▸ **EXERCISE**: Once the line with "P63/mmc Li3As(0001) on" is found in the entries below, repeat it and each following line exactly, up to and including the line with "ML-r²SCAN+rVV10 gives a film of body-centered". Add no other lines.

(Collected data)

Calculated results with some random noise added

Crystal  Space group  Case  Functional  Remark  Result
4H-SiC  -  first-neighbour pair formed by substitutional B on the Si site and a vacancy on the Si sublattice  approximate HSE06  B_Si–v_Si(0) can rearrange into a lower defect; B_Si–v_Si can rearrange into a lower defect  location of ε(0/-1) above the valence band edge 1.27 eV
monoclinic HfO2  P21/c  Ta on the Hf sublattice with Al on the Hf sublattice as its nearest neighbour  approximate HSE06  -  +1/0 thermodynamic level (from VBM) 0.46 eV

Rough figures, taken from calculations and perturbed at random

Crystal, Space group, System, Functional, Result
α-gallium nitride, -, Be_Ga-Zn_Ga pair, approximate hybrid DFT (HSE06), binding energy (positive if they attract) (Fermi level at the conduction band's bottom) -0.44 eV
HfZrO4, Pc, "La on Hf's site next to La on Zr's site, an ordered alloy", approximate hybrid DFT (HSE06), transition level above valence band (0/-2) 0.85 eV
The following values are all machine-learning estimates of the named functional's results, rather than calculations or measurements. Some random noise has been added.

For the Ti(0001)/LaScO3(010) (orthorhombic perovskite structure) interface with N at 8.2 atoms per nm² (remark: not checked against measurements), the work of separation (relaxed, with the impurity staying on whichever surface gives the lower energy) at the surrogate r2SCAN level of theory is 2.20 J/m2.
In the case of the Co(0001)/zircon-type ScPO4(100) junction incorporating 2.6e14 atoms/cm² of H (remark: not checked against measurements), the separation energy per unit area (after relaxation, impurity kept on the side that minimizes the energy) from surrogate r2SCAN is 0.6 J/m2.
Within surrogate r2SCAN+rVV10, the work of separation for AgMg(110)/wurtzite-type GaN(10-10) with an amount of B equivalent to 0.42 ML between film and substrate (remark: this method failed its lab check) comes to 2.0 J/m2.
For Pt3Sn(111) on Pd-ended delafossite-type PdCoO2(0001) with 9.0 F atoms per square nanometre trapped beneath the film (remark: this method has passed no lab check, and failed one on pairs that react), the relaxed separation work (lower of the values for leaving the impurity on the film or on the substrate) at the surrogate r2SCAN+rVV10 level of theory is 1.93 J/m2.
With the surrogate r2SCAN+rVV10 functional, the relaxed separation work (lower of the values for leaving the impurity on the film or on the substrate) for Cu(111) deposited over 1.2e15 atoms/cm² of H on La2SiO5(100) (X1 oxyorthosilicate structure) (remark: this method failed a lab check: a work of adhesion's change between two substrates) works out to 0.80 J/m2.
Note on a film of Cu(111) on MoSi-ended A15-type Mo3Si(001) with 2/3 ML of Ti at the interface (remark: this method has passed no lab check, and failed one on pairs that react): relaxed separation energy per unit area with surrogate r2SCAN+rVV10 is about 3.5 J/m².

Machine-learning estimates, not calculations

{"formula": "Fe(110) on PdSi(111) (MnP structure)", "xc": "ML-estimated r2SCAN+rVV10", "remark": "this method has passed no lab check, and failed one on pairs that react", "ideal work of separation (W_sep) [J/m²]": 3.7}
{"formula": "cubic LaPd3(111)/orthorhombic Ni2Ge(001)", "xc": "ML-estimated r2SCAN+rVV10", "separation work [J/m²]": 3}
{"formula": "Al(111)/rutile-type GeO2(100) stack", "xc": "ML-estimated r2SCAN+rVV10", "remark": "this method failed a lab check: a work of adhesion's change between two substrates", "ideal work of separation (W_sep) [J/m²]": 1.49}
{"formula": "cubic ScPd3(111)/SiO2(101) [I-42d]", "xc": "ML-estimated r2SCAN+rVV10", "remark": "this method failed a lab check: work of separation", "separation work [J/m²]": 2.35}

Surrogate-model predictions

Calculations on ZrTe$_{3}$(001) on LuS(100) with ML-predicted r²SCAN+rVV10 yield a work of separation of 1.21 J/m². Calculations on B(01$\bar{1}$2) on Sr$_{2}$Ge(100) with ML-predicted r²SCAN+rVV10 yield a work of separation of 2.02 J/m².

All values below are estimates from a machine-learned model of what the named method would give, not calculations or measurements. Some random noise has been added.

At the ML-predicted HSE06 level, the binding energy (neutral pair relative to its separate neutral parts, positive if bound) for the Al-on-Te substitution paired with a vacancy left by a missing Te atom at nearest-neighbour distance in monolayer MoTe2 is 0.75 eV.
This section concerns substitutional Se on the S site paired with a single B interstitial at nearest-neighbour distance in zinc-blende ZnS, whose binding energy (drop in energy from two distant neutral defects to one neutral pair) in ML-predicted HSE06 is 0.9 eV.
We report the ML-predicted HSE06 pair binding energy (neutral charge states, negative if unbound) for the nearest-neighbour pair of one Ta atom in place of a host In atom and Sb substituting for O in bixbyite In2O3 as about -0.10 eV.
Density functional theory with ML-predicted HSE06 puts the pairing energy (isolated neutral defects minus neutral pair, positive if bound) for a complex of P occupying one O site and the Zr_i defect at nearest-neighbour separation in bixbyite Sc2O3 at about 4.92 eV.

Estimates for ideal, clean interfaces

Formula	Method	Remark	Result
Pm-3m LaSn3(110) on Fm-3m ZrN(100)	ML-estimated r2SCAN+rVV10	-	separation work 1.45 J m-2
film of Cmcm CaAg(010) on P-62m palladium silicide (10-10)	ML-estimated r2SCAN+rVV10	-	separation work 2.24 J m-2
film of Fm-3m titanium carbide (100) on Im-3m tantalum(100)	ML-estimated r2SCAN+rVV10	-	separation work 3.95 J m-2
sodium(110) on top of β-silicon nitride-type silicon nitride (10−10)	ML-estimated r2SCAN+rVV10	this method failed its lab check	ideal work of separation (W_sep) 1.21 J m-2
P21/m TaSe3(001) on Pm-3m HoRh(100)	ML-estimated r2SCAN+rVV10	-	separation work 2.57 J m-2
Cmcm TiSi2(010) on Pbam Bi2Al4O9(001)	ML-estimated r2SCAN+rVV10	this method failed a lab check: work of separation	separation work 1.35 J m-2
film of P63/mmc hafnium(10-11) on Fm-3m PtIn2(110)	ML-estimated r2SCAN+rVV10	-	separation work 2.99 J m-2
film of P3121 selenium(10-10) on I4/mmm Cs2HgO2(101)	ML-estimated r2SCAN+rVV10	-	separation work 0.28 J m-2
film of Pm-3m YbIn(100) on I-43d yttrium sesquicarbide (100)	ML-estimated r2SCAN+rVV10	-	separation work 2.35 J m-2
Fm-3m Ag(100) on I4/mcm RbN3(101)	ML-estimated r2SCAN+rVV10	this method failed a lab check: work of separation	separation work 0.4 J m-2
P63/mmc Li3As(0001) on Immm CsS(010)	ML-estimated r2SCAN+rVV10	-	separation work 0.35 J m-2
film of R3m Sb2TeSe2(0001) on P21/m vanadium pentoxide (001)	ML-estimated r2SCAN+rVV10	-	separation work 0.32 J m-2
Estimates for ideal, clean interfaces

With surrogate r²SCAN+rVV10, we obtain for a NiSb (10$\bar{1}$1)/TiTc (111) junction a work of separation of 3.79 J/m².

Calculations on Pm-3m TmAu(100) on Pmc21 ScAlN2(010) [wurtzite (10-10)] with surrogate r²SCAN+rVV10 (remark: this method failed a lab check: work of separation) yield a work of separation of 2.17 J/m².

Calculations on Im-3m Li(110) on Pnma IrGe(001) with surrogate r²SCAN+rVV10 yield a work of separation of 2.65 J/m².

Calculations on a MgPd (110)/NbIr$_3$ (100) junction with surrogate r²SCAN+rVV10 yield a work of separation of 3.61 J/m².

Estimates for ideal, clean interfaces

ML-r²SCAN+rVV10 gives a film of Zr3Si(100) on Ag2ZnSnS4(001) (remark: this method failed a lab check: work of separation) a work of separation of 2.88 J/m².
ML-r²SCAN+rVV10 gives Fd-3m La2Hf2O7(110) on Pnma YScO3(100) a work of separation of 1.24 J/m².
ML-r²SCAN+rVV10 predicts that a film of Nb2O5(100) on YScO3(110) has a work of separation of 1.96 J/m².
ML-r²SCAN+rVV10 predicts that a film of TmAu(111) on Ni3B(010) has a work of separation of 3.78 J/m².
ML-r²SCAN+rVV10 gives a film of Ru4Si3(001) on Au(100) a work of separation of 2.8 J/m².
ML-r²SCAN+rVV10 gives a film of body-centered cubic W(110) on rhombohedral Ga2O3(01-12) (remark: this method failed a lab check: work of separation) a work of separation of 2.69 J/m².
ML-r²SCAN+rVV10 predicts that a film of ThCu2P2(0001) on RbDyO2(10-14) has a work of separation of 0.87 J/m².
ML-r²SCAN+rVV10 gives a film of KH(100) on Ga2AsP(001) [zincblende (100)] a work of separation of 0.84 J/m².
ML-r²SCAN+rVV10 predicts that a film of WC(10-11) on AlB2(10-11) has a work of separation of 3.62 J/m².
ML-r²SCAN+rVV10 gives P63/mmc MnBi(10-10) on P3m1 CuScS2(11-20) (remark: this method failed a lab check: work of separation) a work of separation of 0.68 J/m².
ML-r²SCAN+rVV10 gives Na(110) on Ti-ended Ti2SnC(0001) (211 MAX structure) (remark: this method has passed no lab check, and failed one on pairs that react) a work of separation of 1.3 J/m².
ML-r²SCAN+rVV10 gives C2 Ni5Ge3(100) on Fm-3m TbAs(100) a work of separation of 2.07 J/m².
ML-r²SCAN+rVV10 gives Aem2 Ta3S2(010) on Pnma PtGe(011) a work of separation of 0.63 J/m².
ML-r²SCAN+rVV10 predicts that a film of NbB(001) on CuS(0001) has a work of separation of 2.86 J/m².
ML-r²SCAN+rVV10 predicts that a film of Ta6S(001) on Ca2Ga2O5(010) (remark: this method failed a lab check: work of separation) has a work of separation of 2.76 J/m².
ML-r²SCAN+rVV10 predicts that Fm-3m Co2MnSi(110) on I4/mmm Na2HgO2(001) (remark: this method failed a lab check: work of separation) has a work of separation of 0.56 J/m².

▸ **RESULT**:
P63/mmc Li3As(0001) on Immm CsS(010)	ML-estimated r2SCAN+rVV10	-	separation work 0.35 J m-2
film of R3m Sb2TeSe2(0001) on P21/m vanadium pentoxide (001)	ML-estimated r2SCAN+rVV10	-	separation work 0.32 J m-2
Estimates for ideal, clean interfaces

With surrogate r²SCAN+rVV10, we obtain for a NiSb (10$\bar{1}$1)/TiTc (111) junction a work of separation of 3.79 J/m².

Calculations on Pm-3m TmAu(100) on Pmc21 ScAlN2(010) [wurtzite (10-10)] with surrogate r²SCAN+rVV10 (remark: this method failed a lab check: work of separation) yield a work of separation of 2.17 J/m².

Calculations on Im-3m Li(110) on Pnma IrGe(001) with surrogate r²SCAN+rVV10 yield a work of separation of 2.65 J/m².

Calculations on a MgPd (110)/NbIr$_3$ (100) junction with surrogate r²SCAN+rVV10 yield a work of separation of 3.61 J/m².

Estimates for ideal, clean interfaces

ML-r²SCAN+rVV10 gives a film of Zr3Si(100) on Ag2ZnSnS4(001) (remark: this method failed a lab check: work of separation) a work of separation of 2.88 J/m².
ML-r²SCAN+rVV10 gives Fd-3m La2Hf2O7(110) on Pnma YScO3(100) a work of separation of 1.24 J/m².
ML-r²SCAN+rVV10 predicts that a film of Nb2O5(100) on YScO3(110) has a work of separation of 1.96 J/m².
ML-r²SCAN+rVV10 predicts that a film of TmAu(111) on Ni3B(010) has a work of separation of 3.78 J/m².
ML-r²SCAN+rVV10 gives a film of Ru4Si3(001) on Au(100) a work of separation of 2.8 J/m².
ML-r²SCAN+rVV10 gives a film of body-centered cubic W(110) on rhombohedral Ga2O3(01-12) (remark: this method failed a lab check: work of separation) a work of separation of 2.69 J/m².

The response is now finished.